Exercise:
From the data below, return the exact lines starting at the line containing "modulus 119 GPa" and ending at the line containing "Calculated properties", both included, and nothing else.

[Excerpts from a dataset]

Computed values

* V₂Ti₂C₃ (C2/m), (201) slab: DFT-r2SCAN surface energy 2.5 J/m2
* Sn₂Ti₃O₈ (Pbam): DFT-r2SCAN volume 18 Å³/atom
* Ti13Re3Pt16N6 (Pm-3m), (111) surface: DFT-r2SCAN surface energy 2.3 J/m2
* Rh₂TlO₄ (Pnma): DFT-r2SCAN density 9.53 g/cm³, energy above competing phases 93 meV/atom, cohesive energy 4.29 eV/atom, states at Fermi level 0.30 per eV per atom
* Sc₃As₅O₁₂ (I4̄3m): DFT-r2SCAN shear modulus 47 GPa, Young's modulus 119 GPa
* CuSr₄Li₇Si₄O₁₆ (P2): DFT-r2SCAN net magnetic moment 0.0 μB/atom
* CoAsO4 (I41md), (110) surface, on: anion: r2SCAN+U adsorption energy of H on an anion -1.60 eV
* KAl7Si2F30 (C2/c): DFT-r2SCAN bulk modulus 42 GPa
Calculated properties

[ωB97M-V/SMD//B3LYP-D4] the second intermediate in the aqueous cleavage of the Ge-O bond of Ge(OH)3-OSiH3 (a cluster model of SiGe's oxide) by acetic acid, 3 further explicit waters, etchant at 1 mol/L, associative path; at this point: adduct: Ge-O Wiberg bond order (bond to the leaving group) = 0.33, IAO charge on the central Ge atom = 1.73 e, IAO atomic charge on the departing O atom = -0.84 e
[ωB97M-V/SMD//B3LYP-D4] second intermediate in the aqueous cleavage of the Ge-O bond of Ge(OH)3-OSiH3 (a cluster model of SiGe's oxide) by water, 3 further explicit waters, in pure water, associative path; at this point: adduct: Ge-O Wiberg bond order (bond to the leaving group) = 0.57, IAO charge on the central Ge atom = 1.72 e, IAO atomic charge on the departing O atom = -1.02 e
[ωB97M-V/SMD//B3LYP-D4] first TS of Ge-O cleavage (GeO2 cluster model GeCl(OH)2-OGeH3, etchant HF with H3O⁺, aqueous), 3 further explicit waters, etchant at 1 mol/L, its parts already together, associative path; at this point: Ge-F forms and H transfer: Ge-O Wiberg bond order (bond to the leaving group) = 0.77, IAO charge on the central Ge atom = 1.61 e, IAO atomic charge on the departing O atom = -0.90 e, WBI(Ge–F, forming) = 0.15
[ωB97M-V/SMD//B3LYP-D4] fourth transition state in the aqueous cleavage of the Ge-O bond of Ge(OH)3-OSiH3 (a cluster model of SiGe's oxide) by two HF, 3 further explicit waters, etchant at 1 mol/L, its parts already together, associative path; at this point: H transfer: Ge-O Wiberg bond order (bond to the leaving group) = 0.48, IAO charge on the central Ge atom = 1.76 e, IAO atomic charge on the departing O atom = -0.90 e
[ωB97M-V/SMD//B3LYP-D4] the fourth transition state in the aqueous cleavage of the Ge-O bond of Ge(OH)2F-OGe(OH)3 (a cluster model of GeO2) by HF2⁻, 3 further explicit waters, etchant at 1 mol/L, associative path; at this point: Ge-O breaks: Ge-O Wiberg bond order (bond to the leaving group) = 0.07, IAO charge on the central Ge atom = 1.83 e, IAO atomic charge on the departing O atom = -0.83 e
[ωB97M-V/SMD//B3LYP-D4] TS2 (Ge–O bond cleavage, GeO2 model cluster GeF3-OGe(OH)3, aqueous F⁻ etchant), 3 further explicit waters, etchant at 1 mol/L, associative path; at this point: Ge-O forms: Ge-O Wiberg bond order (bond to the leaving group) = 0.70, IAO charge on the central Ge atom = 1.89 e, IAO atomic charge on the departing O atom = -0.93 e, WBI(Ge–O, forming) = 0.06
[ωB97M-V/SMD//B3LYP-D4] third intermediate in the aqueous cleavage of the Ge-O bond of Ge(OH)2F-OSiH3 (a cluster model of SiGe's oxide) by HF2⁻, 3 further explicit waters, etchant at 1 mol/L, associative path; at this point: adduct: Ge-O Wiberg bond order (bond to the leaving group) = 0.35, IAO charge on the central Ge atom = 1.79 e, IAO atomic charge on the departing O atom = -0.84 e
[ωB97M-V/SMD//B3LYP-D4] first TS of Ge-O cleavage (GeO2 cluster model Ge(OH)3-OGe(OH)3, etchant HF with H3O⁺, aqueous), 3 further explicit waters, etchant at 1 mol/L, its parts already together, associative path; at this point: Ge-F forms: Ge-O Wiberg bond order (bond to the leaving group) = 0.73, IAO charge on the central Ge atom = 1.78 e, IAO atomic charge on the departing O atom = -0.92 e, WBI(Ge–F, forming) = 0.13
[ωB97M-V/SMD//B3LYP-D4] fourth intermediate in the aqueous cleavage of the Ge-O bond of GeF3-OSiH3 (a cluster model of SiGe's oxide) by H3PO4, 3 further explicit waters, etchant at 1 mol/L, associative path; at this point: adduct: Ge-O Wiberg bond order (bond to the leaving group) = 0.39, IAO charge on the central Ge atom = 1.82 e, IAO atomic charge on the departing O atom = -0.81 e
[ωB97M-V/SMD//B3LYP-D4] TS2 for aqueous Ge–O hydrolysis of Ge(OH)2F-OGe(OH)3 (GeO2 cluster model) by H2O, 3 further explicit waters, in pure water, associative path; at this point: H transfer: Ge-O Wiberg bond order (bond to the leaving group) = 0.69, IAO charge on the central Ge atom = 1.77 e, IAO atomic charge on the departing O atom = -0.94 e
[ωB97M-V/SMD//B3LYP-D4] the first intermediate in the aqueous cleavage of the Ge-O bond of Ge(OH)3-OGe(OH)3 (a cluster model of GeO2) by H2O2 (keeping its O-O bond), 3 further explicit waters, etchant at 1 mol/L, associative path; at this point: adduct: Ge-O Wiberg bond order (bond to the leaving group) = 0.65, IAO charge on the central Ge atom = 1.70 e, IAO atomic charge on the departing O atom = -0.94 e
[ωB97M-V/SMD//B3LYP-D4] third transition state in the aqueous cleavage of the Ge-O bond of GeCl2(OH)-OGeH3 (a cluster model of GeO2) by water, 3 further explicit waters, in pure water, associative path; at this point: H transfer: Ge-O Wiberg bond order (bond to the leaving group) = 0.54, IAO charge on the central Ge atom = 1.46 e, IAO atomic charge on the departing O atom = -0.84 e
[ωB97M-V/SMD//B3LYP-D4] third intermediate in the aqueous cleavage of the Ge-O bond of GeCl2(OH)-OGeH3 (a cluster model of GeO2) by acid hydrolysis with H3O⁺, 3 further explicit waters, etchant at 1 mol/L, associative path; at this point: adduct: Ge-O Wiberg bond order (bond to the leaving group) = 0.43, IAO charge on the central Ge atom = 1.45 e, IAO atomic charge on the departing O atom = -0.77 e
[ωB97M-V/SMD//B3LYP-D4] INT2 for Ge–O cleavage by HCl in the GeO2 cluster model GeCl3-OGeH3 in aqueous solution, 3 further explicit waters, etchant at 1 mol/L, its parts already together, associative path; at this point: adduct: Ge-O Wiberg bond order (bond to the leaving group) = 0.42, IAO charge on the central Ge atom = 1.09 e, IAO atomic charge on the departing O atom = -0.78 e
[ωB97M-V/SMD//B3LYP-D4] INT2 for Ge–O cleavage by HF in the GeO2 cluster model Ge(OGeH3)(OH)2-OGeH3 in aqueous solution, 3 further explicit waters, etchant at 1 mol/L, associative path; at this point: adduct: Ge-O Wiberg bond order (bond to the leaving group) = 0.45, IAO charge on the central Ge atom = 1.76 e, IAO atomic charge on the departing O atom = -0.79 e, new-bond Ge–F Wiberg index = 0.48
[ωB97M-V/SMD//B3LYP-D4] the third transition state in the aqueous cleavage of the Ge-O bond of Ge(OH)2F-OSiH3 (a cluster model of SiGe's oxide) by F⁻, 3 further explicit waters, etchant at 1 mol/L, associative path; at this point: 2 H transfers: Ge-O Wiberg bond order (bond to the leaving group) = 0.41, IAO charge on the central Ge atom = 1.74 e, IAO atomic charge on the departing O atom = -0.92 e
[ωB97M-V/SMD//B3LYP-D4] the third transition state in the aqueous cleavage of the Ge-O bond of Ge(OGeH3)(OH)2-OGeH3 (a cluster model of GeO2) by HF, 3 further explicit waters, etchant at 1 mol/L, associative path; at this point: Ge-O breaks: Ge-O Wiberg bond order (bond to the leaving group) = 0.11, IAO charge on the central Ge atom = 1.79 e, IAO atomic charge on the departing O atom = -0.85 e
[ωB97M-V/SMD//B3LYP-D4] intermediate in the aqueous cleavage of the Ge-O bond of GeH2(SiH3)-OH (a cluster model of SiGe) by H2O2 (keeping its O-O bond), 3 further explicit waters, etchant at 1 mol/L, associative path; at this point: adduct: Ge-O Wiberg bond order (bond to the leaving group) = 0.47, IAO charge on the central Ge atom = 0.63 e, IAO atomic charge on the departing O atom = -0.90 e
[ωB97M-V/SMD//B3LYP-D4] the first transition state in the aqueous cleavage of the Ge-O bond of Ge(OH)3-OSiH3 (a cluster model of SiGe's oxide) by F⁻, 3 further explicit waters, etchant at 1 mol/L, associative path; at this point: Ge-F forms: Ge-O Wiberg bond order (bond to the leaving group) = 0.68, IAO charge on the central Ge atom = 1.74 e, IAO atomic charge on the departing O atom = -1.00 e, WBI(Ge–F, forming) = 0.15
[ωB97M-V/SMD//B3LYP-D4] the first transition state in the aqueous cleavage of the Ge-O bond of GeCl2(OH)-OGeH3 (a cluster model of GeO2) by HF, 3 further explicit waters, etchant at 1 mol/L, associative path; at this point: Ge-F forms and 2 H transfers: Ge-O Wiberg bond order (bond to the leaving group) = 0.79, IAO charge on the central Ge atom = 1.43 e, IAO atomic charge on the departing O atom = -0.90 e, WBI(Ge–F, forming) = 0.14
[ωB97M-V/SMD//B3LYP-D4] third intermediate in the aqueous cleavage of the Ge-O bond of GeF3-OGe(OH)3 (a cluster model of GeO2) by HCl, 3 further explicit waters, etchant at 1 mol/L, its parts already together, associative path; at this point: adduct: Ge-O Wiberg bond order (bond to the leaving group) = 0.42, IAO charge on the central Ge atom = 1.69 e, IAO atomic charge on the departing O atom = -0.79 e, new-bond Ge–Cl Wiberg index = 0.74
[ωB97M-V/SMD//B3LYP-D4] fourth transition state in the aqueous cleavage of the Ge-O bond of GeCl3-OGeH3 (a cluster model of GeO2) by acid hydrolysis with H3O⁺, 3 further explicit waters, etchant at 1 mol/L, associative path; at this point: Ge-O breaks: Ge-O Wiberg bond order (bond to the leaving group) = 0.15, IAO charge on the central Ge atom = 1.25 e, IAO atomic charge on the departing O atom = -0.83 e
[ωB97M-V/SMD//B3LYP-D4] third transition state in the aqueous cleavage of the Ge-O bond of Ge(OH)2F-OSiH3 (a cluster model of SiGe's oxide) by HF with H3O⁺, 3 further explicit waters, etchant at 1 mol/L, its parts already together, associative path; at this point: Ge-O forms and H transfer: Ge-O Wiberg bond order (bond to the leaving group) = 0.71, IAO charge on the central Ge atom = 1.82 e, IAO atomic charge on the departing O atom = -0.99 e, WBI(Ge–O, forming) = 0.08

* * *

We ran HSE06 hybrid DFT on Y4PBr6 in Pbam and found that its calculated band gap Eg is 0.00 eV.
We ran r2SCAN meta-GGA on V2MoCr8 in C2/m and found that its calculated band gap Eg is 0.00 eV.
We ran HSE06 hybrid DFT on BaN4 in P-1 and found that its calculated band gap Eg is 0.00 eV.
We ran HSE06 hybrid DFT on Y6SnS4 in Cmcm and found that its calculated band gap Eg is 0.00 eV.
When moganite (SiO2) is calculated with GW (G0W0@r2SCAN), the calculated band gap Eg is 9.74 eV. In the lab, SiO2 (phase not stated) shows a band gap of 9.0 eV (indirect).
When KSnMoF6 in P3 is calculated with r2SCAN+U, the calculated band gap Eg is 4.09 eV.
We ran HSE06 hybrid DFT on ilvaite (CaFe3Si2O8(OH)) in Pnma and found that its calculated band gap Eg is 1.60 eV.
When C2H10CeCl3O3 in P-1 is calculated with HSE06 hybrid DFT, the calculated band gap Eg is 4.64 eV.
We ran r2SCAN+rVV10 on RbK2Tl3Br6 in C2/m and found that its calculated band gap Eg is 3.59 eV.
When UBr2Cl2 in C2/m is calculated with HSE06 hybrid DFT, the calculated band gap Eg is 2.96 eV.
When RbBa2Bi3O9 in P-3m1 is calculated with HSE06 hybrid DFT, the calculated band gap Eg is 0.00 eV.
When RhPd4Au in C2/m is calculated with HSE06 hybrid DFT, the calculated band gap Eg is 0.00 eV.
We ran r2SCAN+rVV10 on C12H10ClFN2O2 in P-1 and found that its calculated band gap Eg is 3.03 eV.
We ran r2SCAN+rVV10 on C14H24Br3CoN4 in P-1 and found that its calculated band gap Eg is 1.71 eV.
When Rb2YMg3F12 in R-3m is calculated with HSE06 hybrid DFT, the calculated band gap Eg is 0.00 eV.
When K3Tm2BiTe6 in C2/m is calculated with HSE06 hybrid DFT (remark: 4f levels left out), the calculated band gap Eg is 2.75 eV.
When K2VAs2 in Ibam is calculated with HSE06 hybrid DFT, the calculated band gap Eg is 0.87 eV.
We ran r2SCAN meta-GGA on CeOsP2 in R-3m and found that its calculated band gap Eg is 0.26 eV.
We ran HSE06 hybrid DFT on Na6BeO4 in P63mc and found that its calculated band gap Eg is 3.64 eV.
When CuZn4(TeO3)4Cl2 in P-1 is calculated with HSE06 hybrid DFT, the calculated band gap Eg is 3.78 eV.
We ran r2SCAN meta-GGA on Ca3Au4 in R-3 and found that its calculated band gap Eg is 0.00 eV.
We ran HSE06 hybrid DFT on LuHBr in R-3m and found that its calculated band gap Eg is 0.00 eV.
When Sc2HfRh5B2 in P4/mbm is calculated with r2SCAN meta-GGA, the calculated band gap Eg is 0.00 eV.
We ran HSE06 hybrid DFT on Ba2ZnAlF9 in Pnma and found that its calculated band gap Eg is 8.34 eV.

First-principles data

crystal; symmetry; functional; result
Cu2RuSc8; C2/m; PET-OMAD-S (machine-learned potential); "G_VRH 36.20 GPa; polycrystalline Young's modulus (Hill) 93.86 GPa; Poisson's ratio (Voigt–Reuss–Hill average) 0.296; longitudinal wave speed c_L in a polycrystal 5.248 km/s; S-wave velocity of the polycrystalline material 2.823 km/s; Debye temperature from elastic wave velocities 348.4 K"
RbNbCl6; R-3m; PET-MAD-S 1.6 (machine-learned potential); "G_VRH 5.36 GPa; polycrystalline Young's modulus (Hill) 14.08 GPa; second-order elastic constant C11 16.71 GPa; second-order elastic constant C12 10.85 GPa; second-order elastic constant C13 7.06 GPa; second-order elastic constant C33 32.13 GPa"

==

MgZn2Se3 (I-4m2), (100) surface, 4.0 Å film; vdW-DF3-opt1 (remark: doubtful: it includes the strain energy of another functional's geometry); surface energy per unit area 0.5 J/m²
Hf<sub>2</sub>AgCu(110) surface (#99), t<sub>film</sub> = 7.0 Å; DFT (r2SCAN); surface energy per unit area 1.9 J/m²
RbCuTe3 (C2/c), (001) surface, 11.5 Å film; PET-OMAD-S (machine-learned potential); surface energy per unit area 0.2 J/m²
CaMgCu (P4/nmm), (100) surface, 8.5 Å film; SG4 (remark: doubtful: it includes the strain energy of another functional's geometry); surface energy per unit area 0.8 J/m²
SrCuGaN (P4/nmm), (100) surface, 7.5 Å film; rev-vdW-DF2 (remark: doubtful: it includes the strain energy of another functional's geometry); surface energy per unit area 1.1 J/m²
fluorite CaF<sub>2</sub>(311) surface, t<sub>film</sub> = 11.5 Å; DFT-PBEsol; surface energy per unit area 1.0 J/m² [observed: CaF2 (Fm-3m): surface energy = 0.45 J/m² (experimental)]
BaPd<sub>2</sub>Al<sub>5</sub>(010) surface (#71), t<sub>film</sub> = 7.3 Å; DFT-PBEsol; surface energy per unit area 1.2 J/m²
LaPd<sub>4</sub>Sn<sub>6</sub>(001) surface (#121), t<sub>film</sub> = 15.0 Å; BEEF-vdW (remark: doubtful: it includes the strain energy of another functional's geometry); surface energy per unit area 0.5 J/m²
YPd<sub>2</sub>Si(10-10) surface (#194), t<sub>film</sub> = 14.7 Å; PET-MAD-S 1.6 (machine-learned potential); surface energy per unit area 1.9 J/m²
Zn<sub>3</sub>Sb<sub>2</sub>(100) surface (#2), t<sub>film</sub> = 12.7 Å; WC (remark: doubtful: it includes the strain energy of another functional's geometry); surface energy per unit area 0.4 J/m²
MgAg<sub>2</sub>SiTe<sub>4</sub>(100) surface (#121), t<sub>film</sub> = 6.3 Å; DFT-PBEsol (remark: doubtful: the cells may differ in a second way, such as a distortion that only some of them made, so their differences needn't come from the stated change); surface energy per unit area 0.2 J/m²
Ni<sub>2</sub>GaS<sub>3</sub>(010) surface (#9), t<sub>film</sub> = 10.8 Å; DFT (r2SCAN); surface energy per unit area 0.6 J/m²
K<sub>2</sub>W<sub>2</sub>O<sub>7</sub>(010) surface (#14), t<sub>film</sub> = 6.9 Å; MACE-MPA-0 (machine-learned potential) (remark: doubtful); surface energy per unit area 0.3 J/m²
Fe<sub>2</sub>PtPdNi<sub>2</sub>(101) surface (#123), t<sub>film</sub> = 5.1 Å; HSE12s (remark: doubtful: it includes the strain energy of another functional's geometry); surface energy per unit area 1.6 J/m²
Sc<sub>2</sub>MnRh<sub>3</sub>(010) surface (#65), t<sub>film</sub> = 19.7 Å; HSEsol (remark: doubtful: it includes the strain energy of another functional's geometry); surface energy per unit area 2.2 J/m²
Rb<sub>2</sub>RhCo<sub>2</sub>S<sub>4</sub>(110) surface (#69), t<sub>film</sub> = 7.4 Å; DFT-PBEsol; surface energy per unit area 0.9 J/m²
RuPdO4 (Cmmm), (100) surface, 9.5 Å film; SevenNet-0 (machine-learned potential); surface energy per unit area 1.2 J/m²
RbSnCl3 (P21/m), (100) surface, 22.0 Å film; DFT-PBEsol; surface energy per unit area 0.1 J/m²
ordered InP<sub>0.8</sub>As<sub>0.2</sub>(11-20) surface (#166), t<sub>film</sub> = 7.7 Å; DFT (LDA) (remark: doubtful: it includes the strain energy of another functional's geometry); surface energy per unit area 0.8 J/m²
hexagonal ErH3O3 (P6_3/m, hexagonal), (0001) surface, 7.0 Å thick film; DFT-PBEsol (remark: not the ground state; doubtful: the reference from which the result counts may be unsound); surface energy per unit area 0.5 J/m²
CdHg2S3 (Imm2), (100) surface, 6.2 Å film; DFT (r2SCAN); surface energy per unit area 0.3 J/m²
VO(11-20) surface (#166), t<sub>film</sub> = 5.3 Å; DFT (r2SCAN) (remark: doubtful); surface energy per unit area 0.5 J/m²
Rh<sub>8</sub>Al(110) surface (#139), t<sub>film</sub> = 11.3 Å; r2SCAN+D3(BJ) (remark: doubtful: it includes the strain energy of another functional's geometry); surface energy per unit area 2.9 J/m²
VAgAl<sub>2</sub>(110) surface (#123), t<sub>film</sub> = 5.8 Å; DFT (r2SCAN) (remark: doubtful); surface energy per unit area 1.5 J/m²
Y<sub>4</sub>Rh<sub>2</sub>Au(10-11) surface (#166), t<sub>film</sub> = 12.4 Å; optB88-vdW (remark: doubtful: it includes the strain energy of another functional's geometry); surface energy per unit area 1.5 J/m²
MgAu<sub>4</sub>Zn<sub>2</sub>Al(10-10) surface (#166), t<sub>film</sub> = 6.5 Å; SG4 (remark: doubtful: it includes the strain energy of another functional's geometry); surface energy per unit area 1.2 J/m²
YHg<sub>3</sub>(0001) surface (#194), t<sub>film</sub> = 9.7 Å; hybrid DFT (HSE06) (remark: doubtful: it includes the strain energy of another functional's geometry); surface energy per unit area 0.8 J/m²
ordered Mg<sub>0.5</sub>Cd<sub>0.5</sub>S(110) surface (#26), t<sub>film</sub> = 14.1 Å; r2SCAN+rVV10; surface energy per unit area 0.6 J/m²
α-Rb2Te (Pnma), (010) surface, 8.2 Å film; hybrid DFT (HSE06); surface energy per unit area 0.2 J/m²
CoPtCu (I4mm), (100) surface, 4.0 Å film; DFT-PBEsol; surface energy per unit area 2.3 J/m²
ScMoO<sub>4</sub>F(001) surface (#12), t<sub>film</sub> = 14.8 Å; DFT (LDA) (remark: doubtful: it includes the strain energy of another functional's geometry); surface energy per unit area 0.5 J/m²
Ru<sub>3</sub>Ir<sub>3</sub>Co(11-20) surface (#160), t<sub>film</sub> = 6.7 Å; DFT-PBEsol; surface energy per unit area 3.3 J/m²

Solution to this exercise:
* Sc₃As₅O₁₂ (I4̄3m): DFT-r2SCAN shear modulus 47 GPa, Young's modulus 119 GPa
* CuSr₄Li₇Si₄O₁₆ (P2): DFT-r2SCAN net magnetic moment 0.0 μB/atom
* CoAsO4 (I41md), (110) surface, on: anion: r2SCAN+U adsorption energy of H on an anion -1.60 eV
* KAl7Si2F30 (C2/c): DFT-r2SCAN bulk modulus 42 GPa
Calculated properties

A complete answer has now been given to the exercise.